> [Prompt]
Every entry below is to be retyped exactly as it stands.

── Data records ──

Formula, Symmetry, Method, Result
Sm4RuRh3Ge4, "Pm, No. 6", ML-DFT-r2SCAN, lowest-energy plasmon 15.7 eV
Rb2MgGeTe4, I-42m, ML-r2SCAN+rVV10, C44 12.9 GPa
Values estimated by a neural network (not first-principles results)

ML-r2SCAN+rVV10 run on monolayer TiS3 on Td-MoTe2 finished: unrelaxed W_sep = 0.32 J/m2
ML-r2SCAN+rVV10 run on monolayer Bi2Te3 on TaS2 finished: unrelaxed W_sep = 0.29 J/m2
ML-r2SCAN+rVV10 run on Cd(10-10)/1L-PtTe2 contact finished: unrelaxed W_sep = 0.52 J/m2
ML-r2SCAN+rVV10 run on monolayer WS2 on Sb(01-12) finished: unrelaxed W_sep = 0.35 J/m2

{"compound": "amorphous Fe65Co21P14", "method": "ML-r2SCAN meta-GGA", "remark": "a learned potential made the glass", "ΔEf [eV atom⁻¹]": -0.1}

# Learned estimates of DFT results

ML-r²SCAN on a learned potential's paths predicts that vacancy-mediated Ba self-diffusion in Ba₁₆Si₁₇N₃₄ (F4̄3m) (path: the easiest) has an activation barrier for hopping of 1.77 eV.
ML-DFT-HSE06 gives SrGe₅Mo₂O₁₂ (R3) (remark: without LO-TO splitting) a highest optical phonon frequency at Γ of 847 1/cm.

Machine-learning estimates for materials that may not exist (not simulated directly)

We ran ML-r²SCAN shifted to the HSE06 gap on orthorhombic Sb₂O₅ (space group Pmma) and found that its theoretical maximum power conversion efficiency of a 0.5 μm thick solar cell from direct absorption is 7.9 %.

───

> [Written reply]
Formula, Symmetry, Method, Result
Sm4RuRh3Ge4, "Pm, No. 6", ML-DFT-r2SCAN, lowest-energy plasmon 15.7 eV
Rb2MgGeTe4, I-42m, ML-r2SCAN+rVV10, C44 12.9 GPa
Values estimated by a neural network (not first-principles results)

ML-r2SCAN+rVV10 run on monolayer TiS3 on Td-MoTe2 finished: unrelaxed W_sep = 0.32 J/m2
ML-r2SCAN+rVV10 run on monolayer Bi2Te3 on TaS2 finished: unrelaxed W_sep = 0.29 J/m2
ML-r2SCAN+rVV10 run on Cd(10-10)/1L-PtTe2 contact finished: unrelaxed W_sep = 0.52 J/m2
ML-r2SCAN+rVV10 run on monolayer WS2 on Sb(01-12) finished: unrelaxed W_sep = 0.35 J/m2

{"compound": "amorphous Fe65Co21P14", "method": "ML-r2SCAN meta-GGA", "remark": "a learned potential made the glass", "ΔEf [eV atom⁻¹]": -0.1}

# Learned estimates of DFT results

ML-r²SCAN on a learned potential's paths predicts that vacancy-mediated Ba self-diffusion in Ba₁₆Si₁₇N₃₄ (F4̄3m) (path: the easiest) has an activation barrier for hopping of 1.77 eV.
ML-DFT-HSE06 gives SrGe₅Mo₂O₁₂ (R3) (remark: without LO-TO splitting) a highest optical phonon frequency at Γ of 847 1/cm.

Machine-learning estimates for materials that may not exist (not simulated directly)

We ran ML-r²SCAN shifted to the HSE06 gap on orthorhombic Sb₂O₅ (space group Pmma) and found that its theoretical maximum power conversion efficiency of a 0.5 μm thick solar cell from direct absorption is 7.9 %.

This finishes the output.